Restate the data below, keeping every line the same.

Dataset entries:
┏━━
Relaxed structures: Fm-3m NdS(100) on Im-3m W(110)

4 cells of NdS(100) on 9 of W(110), with [01-1] along [1-12]; the film is strained by +1.2% and −4.6% in the plane and +0.4% along its normal. The learned potential PET-MAD placed the film on the substrate, for up to three pairs of terminations. DFT then relaxed up to 6 Å on each side of the interface, with the rest of the substrate held and the rest of the film rigid, and the same atoms of each slab alone.

The interface (20 Nd, 20 S and 54 W atoms), relaxed in r2SCAN+rVV10:
94
Lattice="0 7.7376 0 -8.2069 0 0 0 0 40.32" pbc="T T F"
W -7.294 1.292 6.879
W -4.559 1.292 6.879
W -1.823 1.292 6.879
W -8.206 3.872 6.879
W -5.47 3.872 6.879
W -2.735 3.872 6.879
W -6.382 6.451 6.879
W -3.647 6.451 6.879
W -0.911 6.451 6.879
W -8.206 0.001 9.03
W -5.47 0.001 9.03
W -2.734 0.001 9.03
W -6.382 2.58 9.03
W -3.646 2.58 9.03
W -0.911 2.58 9.03
W -7.294 5.16 9.03
W -4.558 5.16 9.03
W -1.823 5.16 9.03
W -7.295 1.29 11.258
W -4.559 1.29 11.258
W -1.824 1.29 11.258
W -5.471 3.869 11.258
W -2.736 3.869 11.258
W 0 3.869 11.258
W -6.383 6.448 11.258
W -3.647 6.448 11.258
W -0.912 6.448 11.258
W -5.47 0.004 13.493
W -2.733 0.002 13.49
W 0 0.003 13.498
W -6.381 2.57 13.492
W -3.644 2.571 13.494
W -0.912 2.573 13.49
W -7.292 5.156 13.485
W -4.559 5.159 13.485
W -1.822 5.157 13.486
W -2.735 3.849 15.718
W -5.464 3.863 15.718
W -0.001 3.852 15.715
W -6.386 6.45 15.732
W -3.642 6.456 15.716
W -0.907 6.464 15.726
W -7.298 1.274 15.759
W -4.55 1.289 15.755
W -1.817 1.286 15.786
W -1.823 5.149 17.817
W -6.366 2.59 17.88
W -7.311 5.141 17.857
W -4.55 5.16 17.856
W -5.478 7.725 17.915
W -3.615 2.583 18.001
W -0.874 2.608 17.966
W -2.75 7.702 17.957
W -0.021 7.724 18.065
Nd -6.074 5.279 20.744
Nd -1.95 5.269 20.745
Nd -6.077 1.423 20.833
Nd -1.952 1.392 20.886
S -4.001 3.332 21.226
S -8.11 7.223 21.189
S -8.125 3.342 21.327
S -4.02 7.203 21.265
S -6.056 1.399 23.964
S -1.953 1.394 23.98
S -6.056 5.265 23.972
S -1.954 5.269 23.955
Nd -8.112 3.33 24.118
Nd -4 3.331 24.093
Nd -8.107 7.201 24.083
Nd -4.004 7.202 24.098
Nd -6.056 1.397 26.924
Nd -1.952 1.397 26.924
S -8.107 3.332 26.924
S -4.004 3.332 26.924
Nd -6.056 5.266 26.924
Nd -1.952 5.266 26.924
S -8.107 7.201 26.924
S -4.004 7.201 26.924
S -6.058 1.405 29.872
S -1.955 1.405 29.872
Nd -8.108 3.338 29.888
Nd -4.005 3.338 29.888
S -6.058 5.274 29.872
S -1.955 5.274 29.872
Nd -8.108 7.207 29.888
Nd -4.005 7.207 29.888
Nd -6.059 1.406 32.721
Nd -1.955 1.406 32.721
Nd -6.059 5.275 32.721
Nd -1.955 5.275 32.721
S -8.111 3.342 32.998
S -4.008 3.342 32.998
S -8.111 7.21 32.998
S -4.008 7.21 32.998

The strained slab of Fm-3m NdS(100) alone (20 Nd and 20 S atoms), relaxed in r2SCAN+rVV10:
40
Lattice="0 7.7376 0 -8.2069 0 0 0 0 25.6" pbc="T T F"
S -8.09 3.294 6.903
S -3.986 3.294 6.903
S -8.09 7.162 6.903
S -3.986 7.162 6.903
Nd -6.038 1.359 7.279
Nd -1.935 1.359 7.279
Nd -6.038 5.228 7.279
Nd -1.935 5.228 7.279
Nd -8.089 3.292 9.918
Nd -3.985 3.292 9.918
Nd -8.089 7.161 9.918
Nd -3.985 7.161 9.918
S -6.037 1.358 9.992
S -1.934 1.358 9.992
S -6.037 5.227 9.992
S -1.934 5.227 9.992
Nd -6.036 1.356 12.8
Nd -1.933 1.356 12.8
S -8.088 3.291 12.8
S -3.984 3.291 12.8
Nd -6.036 5.225 12.8
Nd -1.933 5.225 12.8
S -8.088 7.159 12.8
S -3.984 7.159 12.8
S -6.038 1.364 15.748
S -1.935 1.364 15.748
S -6.038 5.233 15.748
S -1.935 5.233 15.748
Nd -8.089 3.297 15.764
Nd -3.985 3.297 15.764
Nd -8.089 7.166 15.764
Nd -3.985 7.166 15.764
Nd -6.039 1.365 18.598
Nd -1.936 1.365 18.598
Nd -6.039 5.234 18.598
Nd -1.936 5.234 18.598
S -8.091 3.3 18.874
S -3.988 3.3 18.874
S -8.091 7.169 18.874
S -3.988 7.169 18.874
Relaxed crystal structures

Sb3Te2 (R-3m), relaxed in r2SCAN+rVV10:
{"group": "R-3m", "cell": {"a": 4.228, "c": 29.552}, "sites": [["Sb", "3a", 0, 0, 0], ["Sb", "6c", 0, 0, 0.3964], ["Te", "6c", 0, 0, 0.2083]]}

Sc5Sb3Te2 (Immm), relaxed in r2SCAN+rVV10:
{"group": "Immm", "cell": {"a": 4.144, "b": 5.851, "c": 20.783}, "sites": [["Sc", "2a", 0, 0, 0], ["Sc", "4i", 0, 0, 0.1947], ["Sc", "4i", 0, 0, 0.4035], ["Sb", "4j", 0.5, 0, 0.0993], ["Te", "4j", 0.5, 0, 0.2989], ["Sb", "2d", 0.5, 0, 0.5]]}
┗━━
Solution to this task:
Relaxed structures: Fm-3m NdS(100) on Im-3m W(110)

4 cells of NdS(100) on 9 of W(110), with [01-1] along [1-12]; the film is strained by +1.2% and −4.6% in the plane and +0.4% along its normal. The learned potential PET-MAD placed the film on the substrate, for up to three pairs of terminations. DFT then relaxed up to 6 Å on each side of the interface, with the rest of the substrate held and the rest of the film rigid, and the same atoms of each slab alone.

The interface (20 Nd, 20 S and 54 W atoms), relaxed in r2SCAN+rVV10:
94
Lattice="0 7.7376 0 -8.2069 0 0 0 0 40.32" pbc="T T F"
W -7.294 1.292 6.879
W -4.559 1.292 6.879
W -1.823 1.292 6.879
W -8.206 3.872 6.879
W -5.47 3.872 6.879
W -2.735 3.872 6.879
W -6.382 6.451 6.879
W -3.647 6.451 6.879
W -0.911 6.451 6.879
W -8.206 0.001 9.03
W -5.47 0.001 9.03
W -2.734 0.001 9.03
W -6.382 2.58 9.03
W -3.646 2.58 9.03
W -0.911 2.58 9.03
W -7.294 5.16 9.03
W -4.558 5.16 9.03
W -1.823 5.16 9.03
W -7.295 1.29 11.258
W -4.559 1.29 11.258
W -1.824 1.29 11.258
W -5.471 3.869 11.258
W -2.736 3.869 11.258
W 0 3.869 11.258
W -6.383 6.448 11.258
W -3.647 6.448 11.258
W -0.912 6.448 11.258
W -5.47 0.004 13.493
W -2.733 0.002 13.49
W 0 0.003 13.498
W -6.381 2.57 13.492
W -3.644 2.571 13.494
W -0.912 2.573 13.49
W -7.292 5.156 13.485
W -4.559 5.159 13.485
W -1.822 5.157 13.486
W -2.735 3.849 15.718
W -5.464 3.863 15.718
W -0.001 3.852 15.715
W -6.386 6.45 15.732
W -3.642 6.456 15.716
W -0.907 6.464 15.726
W -7.298 1.274 15.759
W -4.55 1.289 15.755
W -1.817 1.286 15.786
W -1.823 5.149 17.817
W -6.366 2.59 17.88
W -7.311 5.141 17.857
W -4.55 5.16 17.856
W -5.478 7.725 17.915
W -3.615 2.583 18.001
W -0.874 2.608 17.966
W -2.75 7.702 17.957
W -0.021 7.724 18.065
Nd -6.074 5.279 20.744
Nd -1.95 5.269 20.745
Nd -6.077 1.423 20.833
Nd -1.952 1.392 20.886
S -4.001 3.332 21.226
S -8.11 7.223 21.189
S -8.125 3.342 21.327
S -4.02 7.203 21.265
S -6.056 1.399 23.964
S -1.953 1.394 23.98
S -6.056 5.265 23.972
S -1.954 5.269 23.955
Nd -8.112 3.33 24.118
Nd -4 3.331 24.093
Nd -8.107 7.201 24.083
Nd -4.004 7.202 24.098
Nd -6.056 1.397 26.924
Nd -1.952 1.397 26.924
S -8.107 3.332 26.924
S -4.004 3.332 26.924
Nd -6.056 5.266 26.924
Nd -1.952 5.266 26.924
S -8.107 7.201 26.924
S -4.004 7.201 26.924
S -6.058 1.405 29.872
S -1.955 1.405 29.872
Nd -8.108 3.338 29.888
Nd -4.005 3.338 29.888
S -6.058 5.274 29.872
S -1.955 5.274 29.872
Nd -8.108 7.207 29.888
Nd -4.005 7.207 29.888
Nd -6.059 1.406 32.721
Nd -1.955 1.406 32.721
Nd -6.059 5.275 32.721
Nd -1.955 5.275 32.721
S -8.111 3.342 32.998
S -4.008 3.342 32.998
S -8.111 7.21 32.998
S -4.008 7.21 32.998

The strained slab of Fm-3m NdS(100) alone (20 Nd and 20 S atoms), relaxed in r2SCAN+rVV10:
40
Lattice="0 7.7376 0 -8.2069 0 0 0 0 25.6" pbc="T T F"
S -8.09 3.294 6.903
S -3.986 3.294 6.903
S -8.09 7.162 6.903
S -3.986 7.162 6.903
Nd -6.038 1.359 7.279
Nd -1.935 1.359 7.279
Nd -6.038 5.228 7.279
Nd -1.935 5.228 7.279
Nd -8.089 3.292 9.918
Nd -3.985 3.292 9.918
Nd -8.089 7.161 9.918
Nd -3.985 7.161 9.918
S -6.037 1.358 9.992
S -1.934 1.358 9.992
S -6.037 5.227 9.992
S -1.934 5.227 9.992
Nd -6.036 1.356 12.8
Nd -1.933 1.356 12.8
S -8.088 3.291 12.8
S -3.984 3.291 12.8
Nd -6.036 5.225 12.8
Nd -1.933 5.225 12.8
S -8.088 7.159 12.8
S -3.984 7.159 12.8
S -6.038 1.364 15.748
S -1.935 1.364 15.748
S -6.038 5.233 15.748
S -1.935 5.233 15.748
Nd -8.089 3.297 15.764
Nd -3.985 3.297 15.764
Nd -8.089 7.166 15.764
Nd -3.985 7.166 15.764
Nd -6.039 1.365 18.598
Nd -1.936 1.365 18.598
Nd -6.039 5.234 18.598
Nd -1.936 5.234 18.598
S -8.091 3.3 18.874
S -3.988 3.3 18.874
S -8.091 7.169 18.874
S -3.988 7.169 18.874
Relaxed crystal structures

Sb3Te2 (R-3m), relaxed in r2SCAN+rVV10:
{"group": "R-3m", "cell": {"a": 4.228, "c": 29.552}, "sites": [["Sb", "3a", 0, 0, 0], ["Sb", "6c", 0, 0, 0.3964], ["Te", "6c", 0, 0, 0.2083]]}

Sc5Sb3Te2 (Immm), relaxed in r2SCAN+rVV10:
{"group": "Immm", "cell": {"a": 4.144, "b": 5.851, "c": 20.783}, "sites": [["Sc", "2a", 0, 0, 0], ["Sc", "4i", 0, 0, 0.1947], ["Sc", "4i", 0, 0, 0.4035], ["Sb", "4j", 0.5, 0, 0.0993], ["Te", "4j", 0.5, 0, 0.2989], ["Sb", "2d", 0.5, 0, 0.5]]}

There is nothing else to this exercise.